Task item:
Up to and including the line with "4. Hf4CuGa (P4/mcc), (101)", reproduce the listing below exactly, beginning at its first line.

Given entries:
□ □ □
1. LaY4Al2 (R-3m): HSE06 hybrid DFT density of states within about 0.2 eV of the Fermi level 0.650 states/eV per atom
2. trigonal HfZrN (P3m1): r2SCAN+SOC density of states within about 0.2 eV of the Fermi level 0.795 states/eV per atom, mean Fermi velocity 2.963 10⁵ m/s
3. tetragonal RuIr4Co3 (P4/mmm): DFT (PBEsol) density of states within about 0.2 eV of the Fermi level 1.180 states/eV per atom, spin polarisation near the Fermi level -4.20 %, shear modulus (Hill average) 200.4 GPa, Young's modulus (Hill average) 496.9 GPa, elastic constant C11 616.8 GPa, elastic constant C12 123.8 GPa
4. Hf4CuGa (P4/mcc), (101) surface, 4.0 Å film: DFT (PBEsol) density of states within about 0.2 eV of the Fermi level 1.133 states/eV per atom
5. orthorhombic InAu3Sn (Pmmn): BLYP density of states within about 0.2 eV of the Fermi level 0.404 states/eV per atom
6. tetragonal Y4ScCu5(110) surface (P4/mmm), film 4.8 angstroms in thickness: DFT-LDA (remark: doubtful) density of states within about 0.2 eV of the Fermi level 1.084 states/eV per atom
7. tetragonal YAg8(101) surface (I4/mmm), film 7.6 angstroms in thickness: rev-vdW-DF2 (remark: doubtful) density of states within about 0.2 eV of the Fermi level 0.517 states/eV per atom
8. cubic MgScRhPd(110) surface (F-43m), film 11.2 angstroms in thickness: r2SCAN+SOC density of states within about 0.2 eV of the Fermi level 0.466 states/eV per atom
9. HfZrTa2Si2, (100) film, about 8 Å thick: DFT (PBEsol) density of states within about 0.2 eV of the Fermi level 1.010 states/eV per atom
10. orthorhombic Ti2Sn(001) surface (Pnma), film 4.3 angstroms in thickness: DFT (PBEsol) density of states within about 0.2 eV of the Fermi level 1.383 states/eV per atom
11. tetragonal Hf2Nb2Zn (I4/mmm): DFT-LDA density of states within about 0.2 eV of the Fermi level 1.017 states/eV per atom
12. Mg3Zn2Sn (P4/mmm), (110) surface, 9.4 Å film: r2SCAN meta-GGA density of states within about 0.2 eV of the Fermi level 0.332 states/eV per atom
13. tetragonal BaMgZnGa2(100) surface (I-4m2), film 4.5 angstroms in thickness: DFT-LDA density of states within about 0.2 eV of the Fermi level 0.521 states/eV per atom
14. tetragonal Y3ScAl4(110) surface (P4/mmm), film 9.9 angstroms in thickness: DFT (PBEsol) density of states within about 0.2 eV of the Fermi level 0.603 states/eV per atom
15. ZrTiSn (P4/nmm): HSE06 hybrid DFT density of states within about 0.2 eV of the Fermi level 0.694 states/eV per atom
16. tetragonal chromium phosphide (I41md): r2SCAN-L density of states within about 0.2 eV of the Fermi level 0.939 states/eV per atom, mean Fermi velocity 2.309 10⁵ m/s
17. trigonal RhNi2Te6 (P-31m): DFT (PBEsol) density of states within about 0.2 eV of the Fermi level 0.425 states/eV per atom
18. rhombohedral UPt(11-20) surface (R-3m), film 7.1 angstroms in thickness: PBEsol+SOC density of states within about 0.2 eV of the Fermi level 2.497 states/eV per atom, largest spin moment on one atom 1.597 μB, largest orbital moment on one atom, in size 1.284 μB
19. ScNbB3 (Cmcm), (001) surface, 7.8 Å film: r2SCAN+D3(BJ) density of states within about 0.2 eV of the Fermi level 0.434 states/eV per atom
20. hexagonal ScAl2(11-20) surface (P6/mmm), film 6.7 angstroms in thickness: DFT-LDA density of states within about 0.2 eV of the Fermi level 0.711 states/eV per atom
21. tetragonal MnFe3Ni2(110) surface (P4mm), film 8.0 angstroms in thickness: HSE12s density of states within about 0.2 eV of the Fermi level 0.226 states/eV per atom, spin polarisation near the Fermi level 2.16 %, largest spin moment on one atom 4.228 μB
22. tetragonal Mg2TiAu3(101) surface (P4/mmm), film 9.1 angstroms in thickness: r2SCAN meta-GGA density of states within about 0.2 eV of the Fermi level 0.510 states/eV per atom, largest spin moment on one atom 1.003 μB
23. tetragonal Hf5Fe4Cu (P4/mmm): r2SCAN meta-GGA density of states within about 0.2 eV of the Fermi level 0.347 states/eV per atom
24. orthorhombic plutonium(010) surface (Fddd), film 4.1 angstroms in thickness: HSE06 hybrid DFT density of states within about 0.2 eV of the Fermi level 1.207 states/eV per atom
25. Pt5Al (C2/m), (100) surface, 17.2 Å film: HSE06 hybrid DFT density of states within about 0.2 eV of the Fermi level 0.559 states/eV per atom
26. tetragonal Ta3Ge2(100) surface (P4/mbm), film 3.4 angstroms in thickness: HSE06 hybrid DFT density of states within about 0.2 eV of the Fermi level 0.650 states/eV per atom
27. orthorhombic FeCo6Ni2(010) surface (Immm), film 11.0 angstroms in thickness: DFT (PBEsol) density of states within about 0.2 eV of the Fermi level 1.119 states/eV per atom, spin polarisation near the Fermi level -66.20 %, largest spin moment on one atom 2.491 μB
28. rhombohedral RhCo4 (R-3m): optB88-vdW density of states within about 0.2 eV of the Fermi level 1.335 states/eV per atom, spin polarisation near the Fermi level -42.84 %, largest spin moment on one atom 1.700 μB
29. tetragonal Fe2Al(100) surface (I4/mmm), film 7.2 angstroms in thickness: r2SCAN meta-GGA density of states within about 0.2 eV of the Fermi level 0.456 states/eV per atom, spin polarisation near the Fermi level -22.63 %, largest spin moment on one atom 2.958 μB
30. trigonal PdNi2 (P-3m1): DFT (PBEsol) density of states within about 0.2 eV of the Fermi level 1.616 states/eV per atom, spin polarisation near the Fermi level -70.19 %, largest spin moment on one atom 0.753 μB
31. HfAgZn, (11-20) film, about 9 Å thick, with Mg for the outermost Ag: BEEF-vdW density of states within about 0.2 eV of the Fermi level 0.700 states/eV per atom
32. Ca2LaIr (Pnma), (100) surface, 7.5 Å film: r2SCAN meta-GGA density of states within about 0.2 eV of the Fermi level 0.949 states/eV per atom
□ □ □
Exercise response:
1. LaY4Al2 (R-3m): HSE06 hybrid DFT density of states within about 0.2 eV of the Fermi level 0.650 states/eV per atom
2. trigonal HfZrN (P3m1): r2SCAN+SOC density of states within about 0.2 eV of the Fermi level 0.795 states/eV per atom, mean Fermi velocity 2.963 10⁵ m/s
3. tetragonal RuIr4Co3 (P4/mmm): DFT (PBEsol) density of states within about 0.2 eV of the Fermi level 1.180 states/eV per atom, spin polarisation near the Fermi level -4.20 %, shear modulus (Hill average) 200.4 GPa, Young's modulus (Hill average) 496.9 GPa, elastic constant C11 616.8 GPa, elastic constant C12 123.8 GPa
4. Hf4CuGa (P4/mcc), (101) surface, 4.0 Å film: DFT (PBEsol) density of states within about 0.2 eV of the Fermi level 1.133 states/eV per atom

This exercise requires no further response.